WORK TASK:
Set down exactly the lines in the records below that run from the line with "Bi substituting for" to the line with "Within GGA-PBEsol, a neutral vacancy on the Mg", inclusive, and nothing more.

─── DATASET CONTENT

DFT results

Within GGA-PBEsol, a neutral vacancy on the vanadium sublattice in monoclinic CoV2O6 (space group C2/m) (supercell size: 27 atoms) is found to have a total magnetic moment per cell of 10 μ_B and a largest local magnetic moment (spin contribution) of 2.424 μ_B.

Within GGA-PBEsol, a neutral vacancy on the B sublattice in cristobalite-type BAsO4 (supercell size: 30 atoms) is found to have a total magnetic moment per cell of 1 μ_B and a largest local magnetic moment (spin contribution) of 0.391 μ_B.

Within HSE, a neutral vacancy on the As sublattice (site 1 of 2) in monoclinic ordered AlAs0.5Sb0.5 (space group Cm) (supercell size: 32 atoms) (remark: doubtful) is found to have a total magnetic moment per cell of 0.000 μ_B and a largest local magnetic moment (spin contribution) of 0.000 μ_B.

A F-for-O substitution in rutile-type SiO2 ((001)-oriented, in-plane biaxial strain of -3.6%, 1 of 16 sites doped) was studied in PBE+rVV10L (remark: doubtful), where its total magnetic moment per cell equals 0.001 μ_B and its largest local magnetic moment (spin contribution) equals 0.000 μ_B.

A neutral Pb vacancy in MgPbO2 (space group P4/nmm) (32-atom cell) was studied in GGA-PBEsol (remark: doubtful: the moment doesn't fit the electron count, so bands are partly filled on this k-mesh), where its total magnetic moment per cell equals 1.037 μ_B and its largest local magnetic moment (spin contribution) equals 0.080 μ_B.

Within PW91, a Br-for-Te substitution (6-fold site) in a sheet of Sb2Te3 (with 8.33% bromine) (remark: doubtful: the moment doesn't fit the electron count, so bands are partly filled on this k-mesh) is found to have a total magnetic moment per cell of 0.519 μ_B and a largest local magnetic moment (spin contribution) of 0.021 μ_B.

Within PBE+D3(BJ), a neutral interstitial C atom in tsumoite (BiTe) (supercell size: 36 atoms) (remark: doubtful) is found to have a total magnetic moment per cell of 0.009 μ_B and a largest local magnetic moment (spin contribution) of 0.002 μ_B.

Within GGA-PBE, S substituting for N (site 3 of 4) in Ge3N4 (space group P31c) (1 in 16) is found to have a total magnetic moment per cell of 1 μ_B and a largest local magnetic moment (spin contribution) of 0.518 μ_B.

A Ni-for-Li substitution in monoclinic Li2CoTiO4 (space group C2/m) (with 25% nickel) was studied in r²SCAN, where its total magnetic moment per cell equals 7 μ_B and its largest local magnetic moment (spin contribution) equals 2.363 μ_B.

Bi substituting for Sn in SnSi3C4 (space group P3m1) (1 in 4) was studied in PBE+D3 (remark: doubtful), where its total magnetic moment per cell equals 0.422 μ_B and its largest local magnetic moment (spin contribution) equals 0.066 μ_B.

Within GGA-PBEsol, a neutral vacancy on the Mg sublattice (site 3 of 3) in trigonal ordered Mg0.375Zn0.625O (space group P3m1) (supercell size: 48 atoms) (remark: doubtful: the moment doesn't fit the electron count, so bands are partly filled on this k-mesh) is found to have a total magnetic moment per cell of 1.838 μ_B and a largest local magnetic moment (spin contribution) of 0.310 μ_B.

A Te-for-Cl substitution in hexagonal LiCl (space group P63mc) (substitution level 1/24) was studied in GGA-PBE, where its total magnetic moment per cell equals 1 μ_B and its largest local magnetic moment (spin contribution) equals 0.338 μ_B.

Within GGA-PBE, a Cu-for-Zn substitution (site 3 of 3) in rhombohedral MgZn5O6 (space group R3) (substitution level 1/10) is found to have a total magnetic moment per cell of 0.998 μ_B and a largest local magnetic moment (spin contribution) of 0.578 μ_B.

Within GGA-PBE, a neutral vacancy on the Y sublattice (site 1 of 2) in rhombohedral Sc2Y2AlN5 (space group R3m) (supercell size: 30 atoms) (remark: doubtful: the moment doesn't fit the electron count, so bands are partly filled on this k-mesh) is found to have a total magnetic moment per cell of 1.659 μ_B and a largest local magnetic moment (spin contribution) of 0.173 μ_B.

Within LDA, a C-for-N substitution (site 4 of 6) in trigonal InAl5N6 (space group P3m1) (with 5.56% carbon) (remark: doubtful: the moment doesn't fit the electron count, so bands are partly filled on this k-mesh) is found to have a total magnetic moment per cell of 0.749 μ_B and a largest local magnetic moment (spin contribution) of 0.191 μ_B.

Within r²SCAN, a La-for-Ba substitution in cubic ordered Ba0.5Sr0.5Hf0.5Ti0.5O3 (space group F-43m) (substitution level 1/4) (remark: doubtful) is found to have a total magnetic moment per cell of 0.234 μ_B and a largest local magnetic moment (spin contribution) of 0.036 μ_B.

Within LDA, a Fe-for-Si substitution in monoclinic SiSe2 (space group C2/c) (substitution level 1/12) is found to have a total magnetic moment per cell of 4 μ_B and a largest local magnetic moment (spin contribution) of 3.086 μ_B.

Within GGA-PBE, a neutral N vacancy in NbN (space group I41md) (36-atom cell) (remark: doubtful) is found to have a total magnetic moment per cell of 0.113 μ_B and a largest local magnetic moment (spin contribution) of 0.009 μ_B.

Within PBEsol+U, a Mn-for-Ag substitution in delafossite AgRhO2 (with 14.3% manganese) (remark: doubtful: the moment doesn't fit the electron count, so bands are partly filled on this k-mesh) is found to have a total magnetic moment per cell of 4.444 μ_B and a largest local magnetic moment (spin contribution) of 4.455 μ_B.

A neutral vacancy on the Zn sublattice (site 1 of 4) in monoclinic ordered Cd0.2Zn0.8S0.8Se0.2 (space group Cm) (supercell size: 30 atoms) was studied in LDA (remark: doubtful), where its total magnetic moment per cell equals 0.209 μ_B and its largest local magnetic moment (spin contribution) equals 0.039 μ_B.

A neutral interstitial H atom in cubic AlN (space group F-43m) (supercell size: 54 atoms) was studied in GGA-PBE (remark: doubtful), where its total magnetic moment per cell equals 0.333 μ_B and its largest local magnetic moment (spin contribution) equals 0.001 μ_B.

Within rVV10, a neutral Se vacancy (site 2 of 2) in Hg6SSe2Te3 (space group P3m1) (36-atom cell) (remark: doubtful) is found to have a total magnetic moment per cell of 0.222 μ_B and a largest local magnetic moment (spin contribution) of 0.037 μ_B.

Within GGA-PBE, a Ru-for-Co substitution in cubic MoCoSi (space group F-43m) (with 25% ruthenium) is found to have a total magnetic moment per cell of 0.001 μ_B and a largest local magnetic moment (spin contribution) of 0.000 μ_B.

A neutral vacancy on the Li sublattice (site 1 of 2) in trigonal Li3FeF6 (space group P-31m) (supercell size: 30 atoms) was studied in vdW-DF-C09, where its total magnetic moment per cell equals 14 μ_B and its largest local magnetic moment (spin contribution) equals 3.868 μ_B.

──────

REPLY TO THE TASK:
Bi substituting for Sn in SnSi3C4 (space group P3m1) (1 in 4) was studied in PBE+D3 (remark: doubtful), where its total magnetic moment per cell equals 0.422 μ_B and its largest local magnetic moment (spin contribution) equals 0.066 μ_B.

Within GGA-PBEsol, a neutral vacancy on the Mg sublattice (site 3 of 3) in trigonal ordered Mg0.375Zn0.625O (space group P3m1) (supercell size: 48 atoms) (remark: doubtful: the moment doesn't fit the electron count, so bands are partly filled on this k-mesh) is found to have a total magnetic moment per cell of 1.838 μ_B and a largest local magnetic moment (spin contribution) of 0.310 μ_B.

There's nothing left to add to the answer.